Work request » Your task is to reproduce exactly the lines from the line with "percentage of lattice" through the end of the records below.

Exercise input »
Within ML-r2SCAN+rVV10, HgSnSe (P2_1/m, no. 11) is found to have an elastic constant (C66) of 11.0 GPa.

Within ML-r2SCAN, RuRh5 (P4/mmm, no. 123) is found to have an elastic constant (C66) of 153.1 GPa.

Within ML-r2SCAN, Ti2VGe6 (C222, no. 21) is found to have an elastic constant (C66) of 107.4 GPa.

C18H12ClCu2N4Pt2 (Ama2) was studied in ML-r2SCAN+rVV10, where its elastic constant (C66) equals 6.6 GPa.

Mo14H18MgO6 (P2_1/c, no. 14) was studied in ML-r2SCAN+rVV10, where its elastic constant (C66) equals 62.1 GPa.

α-BaSn(PO4)2 was studied in ML-r2SCAN, where its elastic constant (C66) equals 42.4 GPa.

Within ML-r2SCAN+rVV10 and r2SCAN, TiNbVMoO10 (P2_1/c, no. 14) is found to have an elastic constant (C66) of 44.6 GPa.

Within ML-r2SCAN, Mg7Sb2 (Cmmm, no. 65) is found to have an elastic constant (C66) of 21.0 GPa.

Within ML-r2SCAN, YMgSi2 (I4_1/amd, no. 141) is found to have an elastic constant (C66) of 58.5 GPa.

Ge2MnO3 (Cc, no. 9) was studied in ML-r2SCAN+U, where its elastic constant (C66) equals 16.4 GPa.

BaAuGa (Imm2, no. 44) was studied in ML-r2SCAN, where its elastic constant (C66) equals 15.2 GPa.

CaLaZr4Sc2N8 (Imma, no. 74) was studied in ML-r2SCAN, where its elastic constant (C66) equals 144.7 GPa.

Within ML-r2SCAN, HgBeSe2 (Pna21) is found to have an elastic constant (C66) of 28.9 GPa.

Within ML-r2SCAN+U, CoSn3Cd2(AsO4)6 (P1, no. 1) is found to have an elastic constant (C66) of 39.9 GPa.

Within ML-r2SCAN, Y2TiRh2 (C2/c, no. 15) is found to have an elastic constant (C66) of 27.4 GPa.

Within ML-r2SCAN+U, Sr2AsWO6 (C2/m, no. 12) is found to have an elastic constant (C66) of 21.6 GPa.

Within ML-r2SCAN, Ir7Zr3 (Pnma, no. 62) is found to have an elastic constant (C66) of 146.2 GPa.

La2Ni3Sn5 (Ibam, no. 72) was studied in ML-r2SCAN, where its elastic constant (C66) equals 51.7 GPa.

C14H8Cl4K2O5 (C2/c, no. 15) was studied in ML-r2SCAN+rVV10, where its elastic constant (C66) equals 6.2 GPa.

Within ML-r2SCAN, Ca4Pd3Ge (Pmm2, no. 25) is found to have an elastic constant (C66) of 24.2 GPa.

ZrCo2RhB2 (Cmmm, no. 65) was studied in ML-r2SCAN, where its elastic constant (C66) equals 153.1 GPa.

Within ML-r2SCAN, HfMnGe2 (Pbam, no. 55) is found to have an elastic constant (C66) of 85.3 GPa.

Within ML-r2SCAN, MnPd10 (C2/m, no. 12) is found to have an elastic constant (C66) of 75.7 GPa.

Within ML-r2SCAN, Y2Pd3GaZn4 (P-4m2, no. 115) is found to have an elastic constant (C66) of 28.9 GPa.

Within ML-r2SCAN, La2TmSi4Ge3 (P-4m2, no. 115) is found to have an elastic constant (C66) of 38.2 GPa.

Within ML-r2SCAN, K2CoO3 (C2/m) is found to have an elastic constant (C66) of 18.9 GPa.

Within ML-r2SCAN, Lu2Mn3Si5 (Ibam) is found to have an elastic constant (C66) of 91.3 GPa.

Within ML-r2SCAN+U, InV2O4 (P-1, no. 2) is found to have an elastic constant (C66) of 50.0 GPa.

Ca3V2TaN6 (C2/m) was studied in ML-r2SCAN, where its elastic constant (C66) equals 141.2 GPa.

Mg10Be2Al5Sn3Te20 (I4/m, no. 87) was studied in ML-r2SCAN+rVV10, where its elastic constant (C66) equals 15.6 GPa.

CaNb2Ir3 (P4/mmm, no. 123) was studied in ML-r2SCAN, where its elastic constant (C66) equals 65.7 GPa.

Ti3Cu2Ir (Cmmm, no. 65) was studied in ML-r2SCAN, where its elastic constant (C66) equals 35.5 GPa.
Neural-network predictions for real and hypothetical materials (not calculations):

Calculations on the (1 0 1) surface of NiPtS₃ (P4₂/m) with ML-r²SCAN+rVV10 yield an IP of 5.67 eV.
Calculations on the (010) surface of Sr4Sn2TaAsO13 (Pmn21) with ML-DFT (r2SCAN) yield an IP of 6.11 eV.
With ML-DFT (r2SCAN), we obtain for the (1 1 0) surface of SrBaGe₂O₆ (C2/c) an IP of 5.99 eV.
Calculations on the (0 0 1) surface of C₄H₅O₃F₃ (C2) with ML-DFT (r2SCAN) yield an IP of 7.14 eV.
Calculations on the (1 0 0) surface of CaSb₂Te₄ (I-42d) with ML-DFT (r2SCAN) yield an IP of 4.98 eV.
With ML-DFT (r2SCAN), we obtain for the (10-11) surface of Rb₅CuP₂ (R-3m) an IP of 1.53 eV.
Calculations on the (01-1) surface of CaBi2Nb2O9 (P-1) with ML-DFT (r2SCAN) yield an IP of 6.59 eV.
Calculations on the (2 0 -1) surface of NaCuRuO₄ (P2₁/m) with ML-DFT (r2SCAN) yield an IP of 4.72 eV.
With ML-r²SCAN+rVV10, we obtain for the (1-10) surface of Cs12Na3Sb3SeCl4F18 (P-1) an IP of 3.81 eV.
With ML-DFT (r2SCAN), we obtain for the (100) surface of CsGeN (C2221) an IP of 2.13 eV.
With ML-r²SCAN+rVV10, we obtain for the (11-20) surface of ordered ZnSe₀.₈Te₀.₂ (R3m) an IP of 5.63 eV.
Calculations on the (010) surface of SrAg2SiSe2S2 (C2) with ML-r²SCAN+rVV10 yield an IP of 5.26 eV.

A fitted model's guesses for real and hypothetical materials.

[an ML model of a dielectric-dependent hybrid + SOC] Ca₀.₅Sr₀.₅SnO₃/KTaO₃ grown on BiSc₀.₂₅In₀.₇₅O₃(001) (remark: this method failed a lab check): VBO (first layer − the second layer) = -0.56 eV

Estimates from a network trained on simulations for real and hypothetical materials (not calculations).

Formula, Space group, Functional, Result
NaAgCeSe3, P2_1/m, ML-r2SCAN+rVV10 shifted to the HSE06 gap, double refraction for 589 nm light 0.7
MgGaAlSe4, I-4, ML-r2SCAN+rVV10 and HSE06, lattice contribution to the static dielectric constant 2.7
NH4(HF)3F, R3c, ML-r2SCAN+rVV10 shifted to the HSE06 gap, index of refraction at 589 nm 1.4
LaY5O9, Cm, ML-r2SCAN shifted to the HSE06 gap, photovoltaic efficiency limit of a 0.5 μm film from direct optical transitions 0 %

Estimates from a network trained on simulations for real and hypothetical materials (not simulated directly)

Hf3Pd4Bi4 in P-43m
functional: ML-r²SCAN
predicted direct band gap: 0.68 eV

tetragonal SrNiAl4Sb2 in #123
functional: ML-r²SCAN
Im ε_inter at ħω = 1.5 eV: 15.4

cubic MnZn3 in #221
functional: ML-r²SCAN
vibrational free energy F_vib at T = 100 K: 24.6 meV atom⁻¹

tetragonal magnesium metaniobate in #136, at a temperature of 300 K
functional: ML-r²SCAN
percentage of lattice thermal conductivity from wave-like tunnelling: 18.2

monoclinic AgPbFeOF6 in #12
functional: ML-r2SCAN+U shifted to the HSE06 gap
direct absorption onset at α = 1 μm⁻¹: 2.79 eV

RhTaSi2O8 in I-4m2, at 300 K
functional: ML-r²SCAN
phonon thermal conductivity (κph): 19.8 W/m·K

BaTiGe2O7 in C2
functional: ML-r²SCAN
max. shear d coefficient: 15.8 pC/N

orthorhombic palladium(IV) fluoride in #43, F_i center
functional: ML-HSE06
remark: further charges may be stable
(+1/0) thermodynamic transition level below the conduction band edge: 2.26 eV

The completed task »
percentage of lattice thermal conductivity from wave-like tunnelling: 18.2

monoclinic AgPbFeOF6 in #12
functional: ML-r2SCAN+U shifted to the HSE06 gap
direct absorption onset at α = 1 μm⁻¹: 2.79 eV

RhTaSi2O8 in I-4m2, at 300 K
functional: ML-r²SCAN
phonon thermal conductivity (κph): 19.8 W/m·K

BaTiGe2O7 in C2
functional: ML-r²SCAN
max. shear d coefficient: 15.8 pC/N

orthorhombic palladium(IV) fluoride in #43, F_i center
functional: ML-HSE06
remark: further charges may be stable
(+1/0) thermodynamic transition level below the conduction band edge: 2.26 eV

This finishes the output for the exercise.